The problem – Where a line looks odd, keep it as it is and transcribe all the material.

(Data)

Simulation summary

formula & case & functional & remark & H dissociation energy to interstitial H 5.8 Å into a-InGaZn$_{4}$O$_{7}$, E$_{F}$ at the VBM of a-InGaZn$_{4}$O$_{7}$ [eV] & binding energy of H relative to interstitial H at 5.8 Å into the amorphous InGaZn$_{4}$O$_{7}$, positive for bound, E$_{F}$ at the a-InGaZn$_{4}$O$_{7}$ midgap [eV] & E$_{B}$, positive when bound, relative to interstitial H 5.8 Å deep in amorphous InGaZn$_{4}$O$_{7}$, E$_{F}$ = E$_{CBM}$ of amorphous InGaZn$_{4}$O$_{7}$ [eV] \\
\hline
substitutional magnesium (Mg_Zn) with additional hydrogen near the a-HfO$_{2}$/a-InGaZn$_{4}$O$_{7}$ heterointerface & 2.3 Å into the a-InGaZn$_{4}$O$_{7}$ from interface 1 & HSE06 & one site in one model; not checked against measurements & 0.70 & 0.70 & 0.70 \\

(End Data)

Task result –
Simulation summary

formula & case & functional & remark & H dissociation energy to interstitial H 5.8 Å into a-InGaZn$_{4}$O$_{7}$, E$_{F}$ at the VBM of a-InGaZn$_{4}$O$_{7}$ [eV] & binding energy of H relative to interstitial H at 5.8 Å into the amorphous InGaZn$_{4}$O$_{7}$, positive for bound, E$_{F}$ at the a-InGaZn$_{4}$O$_{7}$ midgap [eV] & E$_{B}$, positive when bound, relative to interstitial H 5.8 Å deep in amorphous InGaZn$_{4}$O$_{7}$, E$_{F}$ = E$_{CBM}$ of amorphous InGaZn$_{4}$O$_{7}$ [eV] \\
\hline
substitutional magnesium (Mg_Zn) with additional hydrogen near the a-HfO$_{2}$/a-InGaZn$_{4}$O$_{7}$ heterointerface & 2.3 Å into the a-InGaZn$_{4}$O$_{7}$ from interface 1 & HSE06 & one site in one model; not checked against measurements & 0.70 & 0.70 & 0.70 \\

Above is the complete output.